■ What to do
Every record below is to be restated word for word.

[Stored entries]
AsCdP (I212121); HSE06+SOC; undoped Seebeck coefficient with scattering by density of states (600 K): -856 μV/K; undoped Seebeck coefficient with scattering by density of states (900 K): -592 μV/K
Al4As4CdSe (R3m), holes in the valence band; HSE06+SOC; Seebeck coefficient at 900 K (doping 1e+18 per cm³): 658 μV/K; Seebeck coefficient at 900 K (doping 1e+19 per cm³): 461 μV/K; Seebeck coefficient at 900 K (doping 1e+20 per cm³): 274 μV/K; Seebeck coefficient at 900 K (doping 1e+21 per cm³): 129 μV/K
F6Mg2V (P42/mnm), at T = 300 K; r2SCAN+U; cubic forces at classical thermal displacements percent of harmonic: 19; four phonon percent of heat carrying phonons scattering: 8; tunnelling percent of conductivity: 5
Cs2CuH4Li (Fddd); r2SCAN meta-GGA (remark: has imaginary modes); most imaginary phonon frequency: -21 cm-1; highest phonon frequency: 1357 cm-1
AlIrO6Y (P-31c); r2SCAN meta-GGA (remark: without LO-TO splitting); top optical phonon: 757 cm⁻¹
Cr4S3Se3 (R3); r2SCAN meta-GGA (remark: without LO-TO splitting); top optical phonon: 341 cm⁻¹
Ba4CoNbO8 (Cmmm); r2SCAN+U; rms displacement at 298 K (Ba, a): 0.086 Å; rms displacement at 298 K (Ba, b): 0.074 Å; rms displacement at 298 K (Ba, c): 0.086 Å; rms displacement at 298 K (Co, a): 0.072 Å; rms displacement at 298 K (Co, b): 0.071 Å; rms displacement at 298 K (Co, c): 0.072 Å
CdCsDyTe3 (Cmcm), at T = 300 K; r2SCAN+rVV10; lattice thermal conductivity: 1.1 W/(m K); isotopically pure lattice thermal conductivity: 1.1 W/(m K); lattice thermal conductivity in 100 nm grains: 0.85 W/(m K); lattice thermal diffusivity: 0.95 mm²/s; isochoric heat capacity: 1.11 MJ/(m³ K); heat capacity weighted anharmonic linewidth percent of frequency: 2.1
T′-La2O4Pd (I4/mmm); r2SCAN meta-GGA (remark: has imaginary modes; may be too low, without LO-TO splitting); highest phonon frequency: 643 cm-1
CaGe4O9 (C2); r2SCAN meta-GGA (remark: signs depend on the cell's orientation); piezoelectric strain coefficient (d34): -8.8 pC/N; piezoelectric strain coefficient (d36): -7.2 pC/N
As4Mo5 (I4/m); r2SCAN meta-GGA; plasma energy (a): 2.4 eV; plasma energy (c): 4.7 eV
AsCrO3ScSr2 (P4/nmm); r2SCAN meta-GGA; volume: 16.7 Å³ per atom
Ca2NiWO6 (P21/c); r2SCAN+U and HSE06; static permittivity: 18.4
AsGa4P3 (P-43m); r2SCAN meta-GGA (remark: signs depend on the cell's orientation); piezoelectric stress coefficient (e14): 0.17 C/m²
Ge2Na2O7Zr (P-1), at T = 300 K; r2SCAN meta-GGA; lattice thermal conductivity: 1.7 W/(m K); isotopically pure lattice thermal conductivity: 1.7 W/(m K); lattice thermal conductivity in 100 nm grains: 1.6 W/(m K); lattice thermal diffusivity: 0.72 mm²/s; isochoric heat capacity: 2.36 MJ/(m³ K); heat capacity weighted anharmonic linewidth percent of frequency: 4.7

■ Exercise result
AsCdP (I212121); HSE06+SOC; undoped Seebeck coefficient with scattering by density of states (600 K): -856 μV/K; undoped Seebeck coefficient with scattering by density of states (900 K): -592 μV/K
Al4As4CdSe (R3m), holes in the valence band; HSE06+SOC; Seebeck coefficient at 900 K (doping 1e+18 per cm³): 658 μV/K; Seebeck coefficient at 900 K (doping 1e+19 per cm³): 461 μV/K; Seebeck coefficient at 900 K (doping 1e+20 per cm³): 274 μV/K; Seebeck coefficient at 900 K (doping 1e+21 per cm³): 129 μV/K
F6Mg2V (P42/mnm), at T = 300 K; r2SCAN+U; cubic forces at classical thermal displacements percent of harmonic: 19; four phonon percent of heat carrying phonons scattering: 8; tunnelling percent of conductivity: 5
Cs2CuH4Li (Fddd); r2SCAN meta-GGA (remark: has imaginary modes); most imaginary phonon frequency: -21 cm-1; highest phonon frequency: 1357 cm-1
AlIrO6Y (P-31c); r2SCAN meta-GGA (remark: without LO-TO splitting); top optical phonon: 757 cm⁻¹
Cr4S3Se3 (R3); r2SCAN meta-GGA (remark: without LO-TO splitting); top optical phonon: 341 cm⁻¹
Ba4CoNbO8 (Cmmm); r2SCAN+U; rms displacement at 298 K (Ba, a): 0.086 Å; rms displacement at 298 K (Ba, b): 0.074 Å; rms displacement at 298 K (Ba, c): 0.086 Å; rms displacement at 298 K (Co, a): 0.072 Å; rms displacement at 298 K (Co, b): 0.071 Å; rms displacement at 298 K (Co, c): 0.072 Å
CdCsDyTe3 (Cmcm), at T = 300 K; r2SCAN+rVV10; lattice thermal conductivity: 1.1 W/(m K); isotopically pure lattice thermal conductivity: 1.1 W/(m K); lattice thermal conductivity in 100 nm grains: 0.85 W/(m K); lattice thermal diffusivity: 0.95 mm²/s; isochoric heat capacity: 1.11 MJ/(m³ K); heat capacity weighted anharmonic linewidth percent of frequency: 2.1
T′-La2O4Pd (I4/mmm); r2SCAN meta-GGA (remark: has imaginary modes; may be too low, without LO-TO splitting); highest phonon frequency: 643 cm-1
CaGe4O9 (C2); r2SCAN meta-GGA (remark: signs depend on the cell's orientation); piezoelectric strain coefficient (d34): -8.8 pC/N; piezoelectric strain coefficient (d36): -7.2 pC/N
As4Mo5 (I4/m); r2SCAN meta-GGA; plasma energy (a): 2.4 eV; plasma energy (c): 4.7 eV
AsCrO3ScSr2 (P4/nmm); r2SCAN meta-GGA; volume: 16.7 Å³ per atom
Ca2NiWO6 (P21/c); r2SCAN+U and HSE06; static permittivity: 18.4
AsGa4P3 (P-43m); r2SCAN meta-GGA (remark: signs depend on the cell's orientation); piezoelectric stress coefficient (e14): 0.17 C/m²
Ge2Na2O7Zr (P-1), at T = 300 K; r2SCAN meta-GGA; lattice thermal conductivity: 1.7 W/(m K); isotopically pure lattice thermal conductivity: 1.7 W/(m K); lattice thermal conductivity in 100 nm grains: 1.6 W/(m K); lattice thermal diffusivity: 0.72 mm²/s; isochoric heat capacity: 2.36 MJ/(m³ K); heat capacity weighted anharmonic linewidth percent of frequency: 4.7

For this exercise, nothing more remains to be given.